▶ _Task instructions_: Go through the entries below from the first line and transcribe each one exactly, ending with the line that contains "LaAuAl$_5$ & P4/mmm".

==== Supplied material

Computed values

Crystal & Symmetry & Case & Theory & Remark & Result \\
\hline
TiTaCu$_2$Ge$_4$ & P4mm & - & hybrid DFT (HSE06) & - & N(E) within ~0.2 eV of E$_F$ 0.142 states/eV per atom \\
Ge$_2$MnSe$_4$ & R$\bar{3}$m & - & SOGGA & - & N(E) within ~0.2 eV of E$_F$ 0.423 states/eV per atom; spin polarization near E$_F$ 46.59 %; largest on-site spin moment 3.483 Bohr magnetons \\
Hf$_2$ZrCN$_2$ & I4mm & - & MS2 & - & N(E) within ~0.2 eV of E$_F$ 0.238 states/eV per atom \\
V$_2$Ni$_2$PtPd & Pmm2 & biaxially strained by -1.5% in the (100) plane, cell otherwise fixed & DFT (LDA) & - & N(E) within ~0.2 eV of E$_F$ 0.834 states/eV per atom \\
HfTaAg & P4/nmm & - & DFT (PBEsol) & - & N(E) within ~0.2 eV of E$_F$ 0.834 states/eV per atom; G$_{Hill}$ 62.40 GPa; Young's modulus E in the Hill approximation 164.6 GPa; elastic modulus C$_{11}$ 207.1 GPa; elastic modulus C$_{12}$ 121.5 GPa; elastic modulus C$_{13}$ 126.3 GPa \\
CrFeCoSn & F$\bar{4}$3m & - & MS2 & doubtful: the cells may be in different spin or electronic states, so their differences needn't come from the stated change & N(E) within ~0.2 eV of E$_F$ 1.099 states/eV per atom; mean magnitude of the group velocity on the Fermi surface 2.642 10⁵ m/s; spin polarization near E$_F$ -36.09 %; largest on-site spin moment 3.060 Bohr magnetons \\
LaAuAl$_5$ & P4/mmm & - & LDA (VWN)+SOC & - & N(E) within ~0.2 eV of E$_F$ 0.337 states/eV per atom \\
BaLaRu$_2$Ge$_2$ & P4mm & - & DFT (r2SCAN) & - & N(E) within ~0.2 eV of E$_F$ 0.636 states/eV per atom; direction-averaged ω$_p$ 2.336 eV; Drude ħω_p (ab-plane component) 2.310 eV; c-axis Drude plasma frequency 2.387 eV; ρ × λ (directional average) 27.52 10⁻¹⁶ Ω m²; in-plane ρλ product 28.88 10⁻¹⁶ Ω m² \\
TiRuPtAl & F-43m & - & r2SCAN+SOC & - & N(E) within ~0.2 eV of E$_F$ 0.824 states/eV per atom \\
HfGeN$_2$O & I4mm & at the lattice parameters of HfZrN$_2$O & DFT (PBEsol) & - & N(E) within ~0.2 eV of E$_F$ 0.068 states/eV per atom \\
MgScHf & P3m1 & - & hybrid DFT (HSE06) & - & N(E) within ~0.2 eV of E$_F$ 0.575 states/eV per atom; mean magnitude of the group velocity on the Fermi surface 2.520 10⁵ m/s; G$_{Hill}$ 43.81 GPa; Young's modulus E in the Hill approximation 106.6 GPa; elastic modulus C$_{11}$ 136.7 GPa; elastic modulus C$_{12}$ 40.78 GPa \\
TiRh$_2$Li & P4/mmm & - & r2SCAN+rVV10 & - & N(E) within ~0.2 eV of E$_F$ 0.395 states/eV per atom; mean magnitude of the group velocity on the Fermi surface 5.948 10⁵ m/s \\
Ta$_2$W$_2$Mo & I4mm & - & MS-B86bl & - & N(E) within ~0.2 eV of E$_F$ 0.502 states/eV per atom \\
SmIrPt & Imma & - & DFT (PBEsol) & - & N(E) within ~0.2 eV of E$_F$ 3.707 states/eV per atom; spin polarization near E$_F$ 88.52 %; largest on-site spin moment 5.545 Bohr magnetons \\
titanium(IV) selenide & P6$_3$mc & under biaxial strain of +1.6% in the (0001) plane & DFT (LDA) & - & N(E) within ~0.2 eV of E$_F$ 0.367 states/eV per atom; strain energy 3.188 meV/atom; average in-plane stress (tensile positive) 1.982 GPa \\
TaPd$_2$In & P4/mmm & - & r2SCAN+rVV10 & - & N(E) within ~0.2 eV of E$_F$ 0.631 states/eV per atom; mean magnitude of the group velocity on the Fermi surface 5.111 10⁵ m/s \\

========

▶ _Response_:
Computed values

Crystal & Symmetry & Case & Theory & Remark & Result \\
\hline
TiTaCu$_2$Ge$_4$ & P4mm & - & hybrid DFT (HSE06) & - & N(E) within ~0.2 eV of E$_F$ 0.142 states/eV per atom \\
Ge$_2$MnSe$_4$ & R$\bar{3}$m & - & SOGGA & - & N(E) within ~0.2 eV of E$_F$ 0.423 states/eV per atom; spin polarization near E$_F$ 46.59 %; largest on-site spin moment 3.483 Bohr magnetons \\
Hf$_2$ZrCN$_2$ & I4mm & - & MS2 & - & N(E) within ~0.2 eV of E$_F$ 0.238 states/eV per atom \\
V$_2$Ni$_2$PtPd & Pmm2 & biaxially strained by -1.5% in the (100) plane, cell otherwise fixed & DFT (LDA) & - & N(E) within ~0.2 eV of E$_F$ 0.834 states/eV per atom \\
HfTaAg & P4/nmm & - & DFT (PBEsol) & - & N(E) within ~0.2 eV of E$_F$ 0.834 states/eV per atom; G$_{Hill}$ 62.40 GPa; Young's modulus E in the Hill approximation 164.6 GPa; elastic modulus C$_{11}$ 207.1 GPa; elastic modulus C$_{12}$ 121.5 GPa; elastic modulus C$_{13}$ 126.3 GPa \\
CrFeCoSn & F$\bar{4}$3m & - & MS2 & doubtful: the cells may be in different spin or electronic states, so their differences needn't come from the stated change & N(E) within ~0.2 eV of E$_F$ 1.099 states/eV per atom; mean magnitude of the group velocity on the Fermi surface 2.642 10⁵ m/s; spin polarization near E$_F$ -36.09 %; largest on-site spin moment 3.060 Bohr magnetons \\
LaAuAl$_5$ & P4/mmm & - & LDA (VWN)+SOC & - & N(E) within ~0.2 eV of E$_F$ 0.337 states/eV per atom \\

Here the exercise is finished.